● **Problem to solve**
Wherever the string "trigonal" appears in the listing, copy that line.

______

Computed values

3-layer stack of H-MoTe2 in AbA BcB AbA stacking, stacking listed bottom to top, anions in uppercase, under an out-of-plane electric field D/ε0, positive pointing up, fixed atomic positions, step = top minus bottom vacuum potential, excluding the drop of the applied field itself by LDA (remark: not checked against measurements) => potential step under an external out-of-plane electric field of -2 V/nm -3795.5 mV, potential step under an external out-of-plane electric field of -1 V/nm -1898.9 mV, potential step under an external out-of-plane electric field of -0.4 V/nm -759.7 mV, potential step under an external out-of-plane electric field of 0 V/nm 0.0 mV, potential step under an external out-of-plane electric field of 0.4 V/nm 759.7 mV, potential step under an external out-of-plane electric field of 1 V/nm 1898.9 mV
H-type MoS₂/WS₂ heterobilayer with AbA/BaB stacking (bottom/top), sites lettered from the bottom, anions in capitals, strained to a common lattice, in an applied vertical field D/ε0, positive upward, atoms held fixed, steps are vacuum above minus below, without the applied field's own drop by r2SCAN+rVV10 (remark: not checked against measurements) => potential step under an external out-of-plane electric field of -2 V/nm -2007.7 mV, potential step under an external out-of-plane electric field of -1 V/nm -988.3 mV, potential step under an external out-of-plane electric field of -0.4 V/nm -376.7 mV, potential step under an external out-of-plane electric field of 0 V/nm 31.1 mV, potential step under an external out-of-plane electric field of 0.4 V/nm 438.8 mV, potential step under an external out-of-plane electric field of 1 V/nm 1050.8 mV
a parallel bilayer of MoSi2N4 in AbBcBbA BcCaCcB stacking, sites lettered from the bottom, anions in capitals, in an applied vertical field D/ε0, positive upward, atoms held fixed, steps are vacuum above minus below, without the applied field's own drop by r2SCAN+rVV10 (remark: not checked against measurements) => potential step under an external out-of-plane electric field of -2 V/nm -2948.2 mV, potential step under an external out-of-plane electric field of -1 V/nm -1409.3 mV, potential step under an external out-of-plane electric field of -0.4 V/nm -485.9 mV, potential step under an external out-of-plane electric field of 0 V/nm 129.7 mV, potential step under an external out-of-plane electric field of 0.4 V/nm 745.3 mV, potential step under an external out-of-plane electric field of 1 V/nm 1668.8 mV
van der Waals stack of 3 MoSe₂ monolayers in AbA/BcB/AbA registry, stacking listed bottom to top, anions in uppercase, under an out-of-plane electric field D/ε0, positive pointing up, fixed atomic positions, step = top minus bottom vacuum potential, excluding the drop of the applied field itself by LDA (remark: not checked against measurements) => potential step under an external out-of-plane electric field of -2 V/nm -3379.1 mV, potential step under an external out-of-plane electric field of -1 V/nm -1692.7 mV, potential step under an external out-of-plane electric field of -0.4 V/nm -677.1 mV, potential step under an external out-of-plane electric field of 0 V/nm 0.0 mV, potential step under an external out-of-plane electric field of 0.4 V/nm 677.1 mV, potential step under an external out-of-plane electric field of 1 V/nm 1692.7 mV
α-In2Se3-type monolayer of In2S3 in its polar form, the polar form is taken with its fourfold metal below and sixfold above, in an applied vertical field D/ε0, positive upward, atoms held fixed, steps are vacuum above minus below, without the applied field's own drop by r2SCAN+rVV10 (remark: not checked against measurements) => potential step under an external out-of-plane electric field of -2 V/nm -3172.9 mV, potential step under an external out-of-plane electric field of -1 V/nm -2406.1 mV, potential step under an external out-of-plane electric field of -0.4 V/nm -1945.8 mV, potential step under an external out-of-plane electric field of 0 V/nm -1639.0 mV, potential step under an external out-of-plane electric field of 0.4 V/nm -1332.0 mV, potential step under an external out-of-plane electric field of 1 V/nm -871.3 mV
MoS₂ (4 layers, stacked AbA BcB CaC AbA), stacking listed bottom to top, anions in uppercase, under an out-of-plane electric field D/ε0, positive pointing up, fixed atomic positions, step = top minus bottom vacuum potential, excluding the drop of the applied field itself by LDA (remark: not checked against measurements) => potential step under an external out-of-plane electric field of -2 V/nm -4418.2 mV, potential step under an external out-of-plane electric field of -1 V/nm -2334.3 mV, potential step under an external out-of-plane electric field of -0.4 V/nm -1084.3 mV, potential step under an external out-of-plane electric field of 0 V/nm -250.9 mV, potential step under an external out-of-plane electric field of 0.4 V/nm 582.6 mV, potential step under an external out-of-plane electric field of 1 V/nm 1832.6 mV
bilayer HfSe₂ (antiparallel, AbC AcB stacking), stacking listed bottom to top, anions in uppercase, under an out-of-plane electric field D/ε0, positive pointing up, fixed atomic positions, step = top minus bottom vacuum potential, excluding the drop of the applied field itself by LDA (remark: not checked against measurements; rough where the gap nearly closes) => potential step under an external out-of-plane electric field of -2 V/nm -2018.8 mV, potential step under an external out-of-plane electric field of -1 V/nm -941.1 mV, potential step under an external out-of-plane electric field of -0.4 V/nm -309.9 mV, potential step under an external out-of-plane electric field of 0 V/nm 110.8 mV, potential step under an external out-of-plane electric field of 0.4 V/nm 531.7 mV, potential step under an external out-of-plane electric field of 1 V/nm 1163.1 mV
a 3-layer stack of BN in Ab Bc Ab stacking, sites lettered from the bottom, anions in capitals, in an applied vertical field D/ε0, positive upward, atoms held fixed, steps are vacuum above minus below, without the applied field's own drop by r2SCAN+rVV10 (remark: not checked against measurements) => potential step under an external out-of-plane electric field of -2 V/nm -1234.8 mV, potential step under an external out-of-plane electric field of -1 V/nm -617.4 mV, potential step under an external out-of-plane electric field of -0.4 V/nm -247.0 mV, potential step under an external out-of-plane electric field of 0 V/nm 0.0 mV, potential step under an external out-of-plane electric field of 0.4 V/nm 247.0 mV, potential step under an external out-of-plane electric field of 1 V/nm 617.5 mV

First-principles data

Task: estimate the DFT (PBEsol) result for Cu1 Zr1 [Pm-3m, cubic] ((111) plane strained biaxially by +1%) (remark: doubtful: the average over energy may be far from the value at the Fermi level itself, and can even change the other way).
Answer: density of states within about 0.2 eV of the Fermi energy 1.381 states/eV per atom

Q: What does DFT (PBE) give for MnP-type platinum silicide ((001)-plane biaxial strain: -3.6%, cell clamped out of plane) (remark: doubtful: the k-mesh, or the interpolation on it, may be too coarse)?
A: The density of states within about 0.2 eV of the Fermi energy is 0.218 states/eV per atom.

Task: estimate the DFT (PBE) result for Mo3 Nb1 [P4/mmm, tetragonal].
Answer: density of states within about 0.2 eV of the Fermi energy 0.499 states/eV per atom and average vF 7.283 10⁵ m/s

Q: What does DFT (r2SCAN) give for Ni4SiGe3 [Pm] (+1.5% uniaxial strain along [100])?
A: The density of states within about 0.2 eV of the Fermi energy is 0.262 states/eV per atom, the strain energy per atom is 1.648 meV per atom and the applied uniaxial stress (σ > 0 for tension) is 2.668 GPa.

Q: What does LAK give for Co1 Ru1 [Cmme, orthorhombic] (cell parameters taken from CoFe)?
A: The density of states within about 0.2 eV of the Fermi energy is 0.916 states/eV per atom, the average vF is 4.499 10⁵ m/s, the spin polarisation of the electronic states near the Fermi level is -16.73 % and the maximum atom-resolved spin moment is 2.039 Bohr magnetons.

Task: estimate the DFT (LDA) result for MoNbS4 [P-6m2] (on the lattice of MoReS4).
Answer: density of states within about 0.2 eV of the Fermi energy 0.412 states/eV per atom

Q: What does DFT (PBEsol) give for B2 cobalt aluminide [Pm-3m, cubic] (cell parameters taken from CoFe)?
A: The density of states within about 0.2 eV of the Fermi energy is 0.445 states/eV per atom, the average vF is 3.061 10⁵ m/s and the maximum atom-resolved spin moment is 0.000 Bohr magnetons.

Q: What does DFT (PBE) give for Al1 Cu2 Mo1 [F-43m, cubic]?
A: The density of states within about 0.2 eV of the Fermi energy is 0.813 states/eV per atom, the average vF is 2.787 10⁵ m/s, the spin polarisation of the electronic states near the Fermi level is 14.02 %, the maximum atom-resolved spin moment is 1.115 Bohr magnetons, the polarization-averaged intraband plasma energy is 3.882 eV and the directionally averaged resistivity–mean free path product is 11.11 10⁻¹⁶ Ω m².

Q: What does DFT (PBE) give for Co2 Mo1 Ta1 [Cmmm, orthorhombic] (+1.2% shear, axes [001] and [100]) (remark: doubtful: the k-mesh, or the interpolation on it, may be too coarse)?
A: The density of states within about 0.2 eV of the Fermi energy is 0.975 states/eV per atom and the average vF is 3.767 10⁵ m/s.

Task: estimate the SCAN result for CdSnSeTe [R3m].
Answer: density of states within about 0.2 eV of the Fermi energy 0.135 states/eV per atom

Task: estimate the WC result for Cr [Im-3m].
Answer: density of states within about 0.2 eV of the Fermi energy 0.683 states/eV per atom and average vF 5.420 10⁵ m/s

Task: estimate the PW91 result for As1 Ga1 In2 P2 [P-3m1, trigonal].
Answer: density of states within about 0.2 eV of the Fermi energy 0.453 states/eV per atom

Task: estimate the r2SCAN+rVV10 result for Co1 Ge2 Ni1 [Pmn21, orthorhombic].
Answer: density of states within about 0.2 eV of the Fermi energy 0.321 states/eV per atom

Q: What does DFT (PBEsol) give for Ge1 Pt3 Si3 Ti1 [Pm, monoclinic] (uniaxial strain ε = +2% along [010])?
A: The density of states within about 0.2 eV of the Fermi energy is 0.550 states/eV per atom, the strain energy per atom is 2.104 meV per atom and the applied uniaxial stress (σ > 0 for tension) is 2.244 GPa.

Task: estimate the DFT (r2SCAN) result for Ti2SiGe3 [C2].
Answer: density of states within about 0.2 eV of the Fermi energy 0.335 states/eV per atom

Q: What does DFT (PBE) give for CoNi2Cu3Sn2 [Pm] (+1.5% uniaxial strain along [100])?
A: The density of states within about 0.2 eV of the Fermi energy is 0.599 states/eV per atom.

Task: estimate the MS2 result for δ-tantalum mononitride [Fm-3m, cubic].
Answer: density of states within about 0.2 eV of the Fermi energy 0.404 states/eV per atom, arithmetic mean of the Voigt and Reuss shear moduli 116.4 GPa, VRH Young's modulus 315.2 GPa, C11 771.5 GPa, C12 154.0 GPa and C44 52.10 GPa
When TaN (hcp) is measured, the Young's modulus is 575.6 GPa.

Task: estimate the PBE+D3(BJ) result for rock-salt LuS [Fm-3m] (-1% biaxial strain in the (110) plane) (remark: doubtful: the k-mesh, or the interpolation on it, may be too coarse).
Answer: density of states within about 0.2 eV of the Fermi energy 0.398 states/eV per atom and average vF 9.542 10⁵ m/s

Task: estimate the MS2 result for SrBeTiPb2 [P4/nmm] (-1.5% biaxial strain in the (001) plane) (remark: doubtful).
Answer: density of states within about 0.2 eV of the Fermi energy 0.384 states/eV per atom and maximum atom-resolved spin moment 1.275 Bohr magnetons

Q: What does BLYP give for Ga3 In2 P1 Sb4 [R3m, rhombohedral]?
A: The density of states within about 0.2 eV of the Fermi energy is 0.092 states/eV per atom.

Q: What does DFT (PBE) give for BaMnPBi [I4/mmm] (-4.5% uniaxial strain along [001], other dimensions held) (remark: not the ground state)?
A: The density of states within about 0.2 eV of the Fermi energy is 0.733 states/eV per atom, the spin polarisation of the electronic states near the Fermi level is -20.92 %, the maximum atom-resolved spin moment is 3.297 Bohr magnetons, the strain energy per atom is 13.54 meV per atom and the applied uniaxial stress (σ > 0 for tension) is -3.350 GPa.

Task: estimate the DFT (LDA) result for ZnIn [P-6m2] (on the lattice of CdIn).
Answer: density of states within about 0.2 eV of the Fermi energy 0.430 states/eV per atom and average vF 12.90 10⁵ m/s

Q: What does DFT (PBE) give for Fe1 Ni2 Pt1 [Pmma, orthorhombic] (uniaxial strain ε = +2.4% along [100])?
A: The density of states within about 0.2 eV of the Fermi energy is 0.759 states/eV per atom, the spin polarisation of the electronic states near the Fermi level is -56.01 % and the maximum atom-resolved spin moment is 2.959 Bohr magnetons.

Q: What does DFT (PBE) give for Mn1 W4 [R-3m, rhombohedral] (at 4.5 GPa)?
A: The density of states within about 0.2 eV of the Fermi energy is 1.089 states/eV per atom.

Task: estimate the AM05 result for Bi1 Ti3 [P63/mmc, hexagonal] ((0001) plane strained biaxially by +1%).
Answer: density of states within about 0.2 eV of the Fermi energy 1.602 states/eV per atom

Q: What does DFT (r2SCAN) give for Ga1 Li4 Ni5 [P4/m, tetragonal] (remark: doubtful)?
A: The density of states within about 0.2 eV of the Fermi energy is 0.468 states/eV per atom.

Task: estimate the DFT (PBE) result for N2 V1 W1 [Pmm2, orthorhombic] ((001) plane strained biaxially by +1.6%).
Answer: density of states within about 0.2 eV of the Fermi energy 0.510 states/eV per atom, strain energy per atom 11.66 meV per atom and average in-plane stress (tensile positive) 12.41 GPa

Task: estimate the DFT (LDA) result for Nb1 S4 W1 [P-6m2, hexagonal].
Answer: density of states within about 0.2 eV of the Fermi energy 0.419 states/eV per atom

Task: estimate the SCAN result for NiAs-type cobalt arsenide.
Answer: density of states within about 0.2 eV of the Fermi energy 0.619 states/eV per atom

Q: What does DFT (PBEsol) give for Mo1 N1 Ta1 [P4/nmm, tetragonal]?
A: The density of states within about 0.2 eV of the Fermi energy is 0.266 states/eV per atom.

Task: estimate the DFT (PBEsol) result for rock-salt TiC [Fm-3m] (-2% uniaxial strain along [001]).
Answer: density of states within about 0.2 eV of the Fermi energy 0.148 states/eV per atom, strain energy per atom 7.410 meV per atom and applied uniaxial stress (σ > 0 for tension) -11.39 GPa

Q: What does rev-vdW-DF2 give for Ta1 Te4 W1 [P-6m2, hexagonal]?
A: The density of states within about 0.2 eV of the Fermi energy is 0.545 states/eV per atom.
| Compound | Space group | Method | Result |
|---|---|---|---|
| monoclinic Ti3Co2Pd2As4 | Pm | DFT (r2SCAN) | average QTAIM charge of Ti 1.46 e; average QTAIM charge of Co -0.16 e; average QTAIM charge of Pd -0.48 e; average QTAIM charge of As -0.78 e |
| trigonal FeCo5 | P-3m1 | DFT (r2SCAN) | average QTAIM charge of Fe 0.26 e; average QTAIM charge of Co -0.05 e |
| YNiPdGe2 | I-4m2 | DFT (r2SCAN) | average QTAIM charge of Y 1.76 e; average QTAIM charge of Ni -0.26 e; average QTAIM charge of Pd -0.75 e; average QTAIM charge of Ge -0.38 e |
| La2Ag3InAl4 | P-4m2 | DFT (r2SCAN) | average QTAIM charge of La 1.48 e; average QTAIM charge of Ag -1.80 e; average QTAIM charge of In -0.85 e; average QTAIM charge of Al 0.82 e |
| monoclinic Tl3Cd2PaSe6 | C2/m | r2SCAN+rVV10 | average QTAIM charge of Tl 0.55 e; average QTAIM charge of Cd 0.89 e; average QTAIM charge of Pa 2.17 e; average QTAIM charge of Se -0.94 e |
| cubic Mg3Ti2Al18 | Fd-3m | DFT (r2SCAN) | average QTAIM charge of Mg 1.51 e; average QTAIM charge of Ti 0.75 e; average QTAIM charge of Al -0.34 e |
| triclinic VAu3Al | P-1 | DFT (r2SCAN) | average QTAIM charge of V 1.10 e; average QTAIM charge of Au -1.02 e; average QTAIM charge of Al 1.97 e |
| monoclinic C11H15N5O6 | P21 | r2SCAN+rVV10 | average QTAIM charge of C 0.59 e; average QTAIM charge of H 0.28 e; average QTAIM charge of O -0.97 e; average QTAIM charge of N -0.99 e |
| orthorhombic Ca7RhN6 | Ibam | DFT (r2SCAN) | average QTAIM charge of Ca 1.40 e; average QTAIM charge of Rh 0.67 e; average QTAIM charge of N -1.74 e |
| Pb2PtF8 | C2/m | DFT (r2SCAN) | average QTAIM charge of Pb 1.67 e; average QTAIM charge of Pt 2.04 e; average QTAIM charge of F -0.67 e |
| monoclinic LiBS2O8 | Pc | DFT (r2SCAN) | average QTAIM charge of Li 0.92 e; average QTAIM charge of B 2.46 e; average QTAIM charge of S 4.10 e; average QTAIM charge of O -1.45 e |
| rhombohedral Y5S4 | R-3m | DFT (r2SCAN) | average QTAIM charge of Y 1.39 e; average QTAIM charge of S -1.74 e |
| orthorhombic LaAg7Al5 | Imm2 | DFT (r2SCAN) | average QTAIM charge of La 1.48 e; average QTAIM charge of Ag -0.71 e; average QTAIM charge of Al 0.69 e |
| monoclinic BiNiIn2S6 | P21/m | r2SCAN+rVV10 | average QTAIM charge of Bi 1.35 e; average QTAIM charge of Ni 0.75 e; average QTAIM charge of In 1.43 e; average QTAIM charge of S -0.83 e |
| monoclinic RbAuBr4 | P21/c | r2SCAN+rVV10 | average QTAIM charge of Rb 0.86 e; average QTAIM charge of Au 0.52 e; average QTAIM charge of Br -0.35 e |
| monoclinic YbSiF7 | P21 | DFT (r2SCAN) | average QTAIM charge of Yb 2.42 e; average QTAIM charge of Si 3.43 e; average QTAIM charge of F -0.84 e |
| Mg5Ag2In4 | Pbam | DFT (r2SCAN) | average QTAIM charge of Mg 1.51 e; average QTAIM charge of Ag -1.57 e; average QTAIM charge of In -1.10 e |
| monoclinic Rb2BiCu3F12 | C2/m | r2SCAN+U | average QTAIM charge of Rb 0.92 e; average QTAIM charge of Bi 2.29 e; average QTAIM charge of Cu 1.54 e; average QTAIM charge of F -0.73 e |
| monoclinic RbAg2PSe2S2 | C2 | r2SCAN+rVV10 | average QTAIM charge of Rb 0.81 e; average QTAIM charge of Ag 0.37 e; average QTAIM charge of P 1.02 e; average QTAIM charge of Se -0.50 e; average QTAIM charge of S -0.78 e |
| monoclinic C11H14N2O4S | P21 | r2SCAN+rVV10 | average QTAIM charge of C 0.27 e; average QTAIM charge of H 0.14 e; average QTAIM charge of O -1.31 e; average QTAIM charge of N -1.41 e; average QTAIM charge of S 3.16 e |
| FrSb(PO4)2 | P-3 | DFT (r2SCAN) | average QTAIM charge of Fr 0.94 e; average QTAIM charge of Sb 3.27 e; average QTAIM charge of P 3.88 e; average QTAIM charge of O -1.50 e |
| orthorhombic LaCo2Si4 | Pnma | DFT (r2SCAN) | average QTAIM charge of La 1.46 e; average QTAIM charge of Co -0.85 e; average QTAIM charge of Si 0.06 e |
| tetragonal YTa2Ru2 | I4/mmm | DFT (r2SCAN) | average QTAIM charge of Y 1.73 e; average QTAIM charge of Ta 0.91 e; average QTAIM charge of Ru -1.77 e |
| La10Sn3Bi3 | P-62m | DFT (r2SCAN) | average QTAIM charge of La 1.10 e; average QTAIM charge of Sn -1.96 e; average QTAIM charge of Bi -1.73 e |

______

● **Solution to the problem**
Task: estimate the PW91 result for As1 Ga1 In2 P2 [P-3m1, trigonal].
| trigonal FeCo5 | P-3m1 | DFT (r2SCAN) | average QTAIM charge of Fe 0.26 e; average QTAIM charge of Co -0.05 e |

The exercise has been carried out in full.